Task item :: The expected output is the set of lines below beginning at the one that contains "Cd2Cu3Ga (P63/mmc) by" and ending at the final line, reproduced exactly.

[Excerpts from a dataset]
{"compound": "silicon substituting for indium near the interface of amorphous HfO₂ on amorphous In₂O₃", "system": "3.1 angstroms inside the In₂O₃ (amorphous) from interface 1", "method": "DFT-HSE06", "remark": "one site in one model; a metastable level; the glass itself may hold the carrier; includes a wider rearrangement of the stack; this method missed its lab check", "+3/+2 CTL referenced to the VBM of amorphous In₂O₃ [eV]": 2.03, "+2/+1 CTL referenced to the VBM of amorphous In₂O₃ [eV]": 0.67}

Calculated properties

tetragonal Ti4N3 (I4/mmm) by MS-B86bl (remark: doubtful: it includes the strain energy of another functional's geometry) -> ΔE_f -1.48 eV/atom
Ti4BiSb3 (R3) by PET-MAD-S 1.6 (machine-learned potential) -> ΔE_f -0.44 eV/atom
Sc2Ni (Fd-3m) by PET-OMat-S+D3(BJ) (machine-learned potential) -> ΔE_f -0.37 eV/atom
cubic RhKCs2F6 (Fm-3m) by DFT (PBEsol) -> ΔE_f -2.40 eV/atom
orthorhombic ordered HfCuSn0.5Si0.5As0.75P0.25 (Fmm2) by r2SCAN meta-GGA -> ΔE_f -0.48 eV/atom
ZnIn2SnSb4 (I-42m) by MS0 (remark: doubtful: it includes the strain energy of another functional's geometry) -> ΔE_f -0.08 eV/atom
tetragonal InZn3Sr2Ge4 (P-4m2) by rSCAN (remark: doubtful: it includes the strain energy of another functional's geometry) -> ΔE_f -0.37 eV/atom
monoclinic CdTl3Sb (P21/m) by DFT-LDA (remark: doubtful: it includes the strain energy of another functional's geometry) -> ΔE_f 0.06 eV/atom
Cd2Cu3Ga (P63/mmc) by mBEEF (remark: doubtful: it includes the strain energy of another functional's geometry) -> ΔE_f -0.09 eV/atom
rhombohedral Mo3Ta4 (R3m) by BEEF-vdW (remark: doubtful: it includes the strain energy of another functional's geometry) -> ΔE_f -0.10 eV/atom
Pt4AgCu5 (P4/mmm) by optPBE-vdW (remark: doubtful: it includes the strain energy of another functional's geometry) -> ΔE_f -0.09 eV/atom
orthorhombic ordered In0.2Ga0.8P0.8Sb0.2 (Imm2) by HSE06 hybrid DFT -> ΔE_f -0.38 eV/atom
orthorhombic InPt3Rh (Cmcm) by rev-vdW-DF2 (remark: doubtful: it includes the strain energy of another functional's geometry) -> ΔE_f -0.20 eV/atom
trigonal Ga2Pd2YBa (P-3m1) by r2SCAN meta-GGA -> ΔE_f -0.80 eV/atom
tetragonal Al2Ru3Mo (P4/mmm) by OFR2 (remark: doubtful: it includes the strain energy of another functional's geometry) -> ΔE_f -0.46 eV/atom
tetragonal Pb2AlTi5 (I4/mcm) by SevenNet-l3i5 (machine-learned potential) -> ΔE_f -0.18 eV/atom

Output of the exercise ::
Cd2Cu3Ga (P63/mmc) by mBEEF (remark: doubtful: it includes the strain energy of another functional's geometry) -> ΔE_f -0.09 eV/atom
rhombohedral Mo3Ta4 (R3m) by BEEF-vdW (remark: doubtful: it includes the strain energy of another functional's geometry) -> ΔE_f -0.10 eV/atom
Pt4AgCu5 (P4/mmm) by optPBE-vdW (remark: doubtful: it includes the strain energy of another functional's geometry) -> ΔE_f -0.09 eV/atom
orthorhombic ordered In0.2Ga0.8P0.8Sb0.2 (Imm2) by HSE06 hybrid DFT -> ΔE_f -0.38 eV/atom
orthorhombic InPt3Rh (Cmcm) by rev-vdW-DF2 (remark: doubtful: it includes the strain energy of another functional's geometry) -> ΔE_f -0.20 eV/atom
trigonal Ga2Pd2YBa (P-3m1) by r2SCAN meta-GGA -> ΔE_f -0.80 eV/atom
tetragonal Al2Ru3Mo (P4/mmm) by OFR2 (remark: doubtful: it includes the strain energy of another functional's geometry) -> ΔE_f -0.46 eV/atom
tetragonal Pb2AlTi5 (I4/mcm) by SevenNet-l3i5 (machine-learned potential) -> ΔE_f -0.18 eV/atom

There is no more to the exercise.